Find and return every line of the data that contains the word "substitutional".

━━ GIVEN RECORDS ━━

First-principles data

A substitutional Pb impurity at the Al site (PbAl) in CaF2-type platinum dialuminide (1 in 16) was studied in PET-OMat-S (machine-learned potential), where its substitution energy E_sub equals 1.89 eV.
Within r2SCAN+D3(BJ), O substituting for N (site 3 of 4) in Ge3N4 in P31c (1 in 16) (remark: doubtful: it includes the strain energy of another functional's geometry) is found to have a substitution energy E_sub of -0.05 eV.
Within r2SCAN, a substitutional Bi impurity at the Ti site (BiTi) in tetragonal dizinc titanate (1 in 4) is found to have a substitution energy E_sub of 8.00 eV.
Within PET-OMAD-S (machine-learned potential), Zr substituting for Hf in HfAl3 in C2/m (1 in 8) is found to have a substitution energy E_sub of -0.38 eV.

Computed values

With r²SCAN, we obtain for an O atom (bonded to 2 In and 2 Zn; 3.47 Å from the defect) at an O vacancy holding one H (charge -1; as H on metal; the missing O was bonded to 1 In and 3 Zn; nearest metals In at 1.4 Å, Zn at 2.2 Å, Zn at 2.4 Å, Zn at 3.0 Å and In at 3.2 Å) in am-InGaZnO₄ (remark: not checked against measurements; a learned potential made the glass; metals trap two of the electrons, and in HSE06 such forms are almost never as stable as charge +1; includes a lasting rearrangement of the glass; without the cell's charged background, about 0.2 eV higher per unit of positive charge; with the core hole its sign may differ) an initial-state O 1s binding energy relative to the average for oxygen in the defect-free film of -0.19 eV and an initial-state O 1s core-level binding energy shift relative to the same atom in the defect-free structure of -0.41 eV.
With r²SCAN, we obtain for an O atom (bonded to 2 Ga and 1 Zn; 3.07 Å from the defect) at interstitial H (charge -1; as a hydroxyl; nearest metals Zn at 2.2 Å, Zn at 2.4 Å, Zn at 2.4 Å, Ga at 2.6 Å and In at 2.9 Å) in amorphous oxide with a metal composition of In:Ga:Zn = 1:1:4 (remark: not checked against measurements; a learned potential made the glass; it may ionize in a larger cell; metals trap two of the electrons, and in HSE06 such forms are almost never as stable as charge +1; without the cell's charged background, about 0.2 eV higher per unit of positive charge; with the core hole its sign may differ) an initial-state O 1s binding energy relative to the average for oxygen in the defect-free film of -0.05 eV and an initial-state O 1s core-level binding energy shift relative to the same atom in the defect-free structure of -0.15 eV.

━━━

▸ FINISHED EXERCISE:
A substitutional Pb impurity at the Al site (PbAl) in CaF2-type platinum dialuminide (1 in 16) was studied in PET-OMat-S (machine-learned potential), where its substitution energy E_sub equals 1.89 eV.
Within r2SCAN, a substitutional Bi impurity at the Ti site (BiTi) in tetragonal dizinc titanate (1 in 4) is found to have a substitution energy E_sub of 8.00 eV.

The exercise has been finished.